Starting with the first line of the data that follows, transcribe every line verbatim until the line containing "When the In₀.₈₇₅Al₀.₁₂₅As₀.₈₁₂₅Sb₀.₁₈₇₅–In₀.₃₇₅Al₀.₃₇₅Ga₀.₂₅As" has been transcribed.

*** Supplied information Section Begins ***

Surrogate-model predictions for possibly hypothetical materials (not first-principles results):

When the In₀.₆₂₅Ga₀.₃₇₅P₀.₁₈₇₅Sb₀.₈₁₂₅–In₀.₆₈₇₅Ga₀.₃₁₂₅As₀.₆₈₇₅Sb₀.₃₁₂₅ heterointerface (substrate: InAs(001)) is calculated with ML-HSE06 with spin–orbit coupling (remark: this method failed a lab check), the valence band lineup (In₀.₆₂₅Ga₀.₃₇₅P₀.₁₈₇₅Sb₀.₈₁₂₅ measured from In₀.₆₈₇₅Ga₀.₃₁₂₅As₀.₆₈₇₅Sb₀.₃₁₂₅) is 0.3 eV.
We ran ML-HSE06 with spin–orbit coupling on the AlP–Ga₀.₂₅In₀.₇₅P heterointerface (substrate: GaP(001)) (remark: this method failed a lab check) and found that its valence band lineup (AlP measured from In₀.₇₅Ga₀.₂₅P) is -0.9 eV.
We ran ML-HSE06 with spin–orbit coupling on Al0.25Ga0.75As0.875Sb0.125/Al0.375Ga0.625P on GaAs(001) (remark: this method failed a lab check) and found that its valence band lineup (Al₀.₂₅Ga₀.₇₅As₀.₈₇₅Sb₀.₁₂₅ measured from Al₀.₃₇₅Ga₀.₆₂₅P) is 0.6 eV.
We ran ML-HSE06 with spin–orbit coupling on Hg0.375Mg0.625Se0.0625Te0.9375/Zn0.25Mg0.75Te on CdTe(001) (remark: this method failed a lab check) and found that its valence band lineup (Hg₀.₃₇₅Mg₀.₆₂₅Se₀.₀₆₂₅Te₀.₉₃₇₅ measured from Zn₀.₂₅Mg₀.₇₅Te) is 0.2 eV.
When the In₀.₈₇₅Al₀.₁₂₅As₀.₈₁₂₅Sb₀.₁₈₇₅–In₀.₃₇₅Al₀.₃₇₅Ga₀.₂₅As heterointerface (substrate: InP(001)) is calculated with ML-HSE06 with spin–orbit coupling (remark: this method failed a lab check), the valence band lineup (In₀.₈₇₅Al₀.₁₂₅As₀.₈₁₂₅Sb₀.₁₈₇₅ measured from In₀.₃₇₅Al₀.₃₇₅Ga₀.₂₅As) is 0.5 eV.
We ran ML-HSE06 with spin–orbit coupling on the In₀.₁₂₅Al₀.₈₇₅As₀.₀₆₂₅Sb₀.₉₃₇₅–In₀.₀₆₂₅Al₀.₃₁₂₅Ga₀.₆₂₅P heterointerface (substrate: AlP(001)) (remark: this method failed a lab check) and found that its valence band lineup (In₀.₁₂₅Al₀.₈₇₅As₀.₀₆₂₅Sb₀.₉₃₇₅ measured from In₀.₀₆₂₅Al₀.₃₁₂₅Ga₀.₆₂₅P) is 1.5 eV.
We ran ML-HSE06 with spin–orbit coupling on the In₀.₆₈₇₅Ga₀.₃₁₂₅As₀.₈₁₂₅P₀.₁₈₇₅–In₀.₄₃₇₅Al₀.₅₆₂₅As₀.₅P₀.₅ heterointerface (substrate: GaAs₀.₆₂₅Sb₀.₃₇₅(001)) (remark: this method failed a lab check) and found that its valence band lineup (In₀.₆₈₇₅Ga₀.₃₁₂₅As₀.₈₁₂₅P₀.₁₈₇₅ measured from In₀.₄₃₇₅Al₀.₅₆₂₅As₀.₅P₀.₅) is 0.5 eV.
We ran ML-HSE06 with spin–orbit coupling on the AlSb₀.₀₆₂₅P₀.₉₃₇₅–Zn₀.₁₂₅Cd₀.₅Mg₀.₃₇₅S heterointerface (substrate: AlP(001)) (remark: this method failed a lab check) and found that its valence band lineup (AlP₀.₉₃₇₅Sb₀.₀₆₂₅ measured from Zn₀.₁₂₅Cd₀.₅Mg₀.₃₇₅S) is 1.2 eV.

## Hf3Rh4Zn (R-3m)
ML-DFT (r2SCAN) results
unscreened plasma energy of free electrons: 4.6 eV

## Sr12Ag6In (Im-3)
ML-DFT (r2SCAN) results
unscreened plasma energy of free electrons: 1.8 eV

*** Supplied information Section Ends ***

#### Response to the exercise
Surrogate-model predictions for possibly hypothetical materials (not first-principles results):

When the In₀.₆₂₅Ga₀.₃₇₅P₀.₁₈₇₅Sb₀.₈₁₂₅–In₀.₆₈₇₅Ga₀.₃₁₂₅As₀.₆₈₇₅Sb₀.₃₁₂₅ heterointerface (substrate: InAs(001)) is calculated with ML-HSE06 with spin–orbit coupling (remark: this method failed a lab check), the valence band lineup (In₀.₆₂₅Ga₀.₃₇₅P₀.₁₈₇₅Sb₀.₈₁₂₅ measured from In₀.₆₈₇₅Ga₀.₃₁₂₅As₀.₆₈₇₅Sb₀.₃₁₂₅) is 0.3 eV.
We ran ML-HSE06 with spin–orbit coupling on the AlP–Ga₀.₂₅In₀.₇₅P heterointerface (substrate: GaP(001)) (remark: this method failed a lab check) and found that its valence band lineup (AlP measured from In₀.₇₅Ga₀.₂₅P) is -0.9 eV.
We ran ML-HSE06 with spin–orbit coupling on Al0.25Ga0.75As0.875Sb0.125/Al0.375Ga0.625P on GaAs(001) (remark: this method failed a lab check) and found that its valence band lineup (Al₀.₂₅Ga₀.₇₅As₀.₈₇₅Sb₀.₁₂₅ measured from Al₀.₃₇₅Ga₀.₆₂₅P) is 0.6 eV.
We ran ML-HSE06 with spin–orbit coupling on Hg0.375Mg0.625Se0.0625Te0.9375/Zn0.25Mg0.75Te on CdTe(001) (remark: this method failed a lab check) and found that its valence band lineup (Hg₀.₃₇₅Mg₀.₆₂₅Se₀.₀₆₂₅Te₀.₉₃₇₅ measured from Zn₀.₂₅Mg₀.₇₅Te) is 0.2 eV.
When the In₀.₈₇₅Al₀.₁₂₅As₀.₈₁₂₅Sb₀.₁₈₇₅–In₀.₃₇₅Al₀.₃₇₅Ga₀.₂₅As heterointerface (substrate: InP(001)) is calculated with ML-HSE06 with spin–orbit coupling (remark: this method failed a lab check), the valence band lineup (In₀.₈₇₅Al₀.₁₂₅As₀.₈₁₂₅Sb₀.₁₈₇₅ measured from In₀.₃₇₅Al₀.₃₇₅Ga₀.₂₅As) is 0.5 eV.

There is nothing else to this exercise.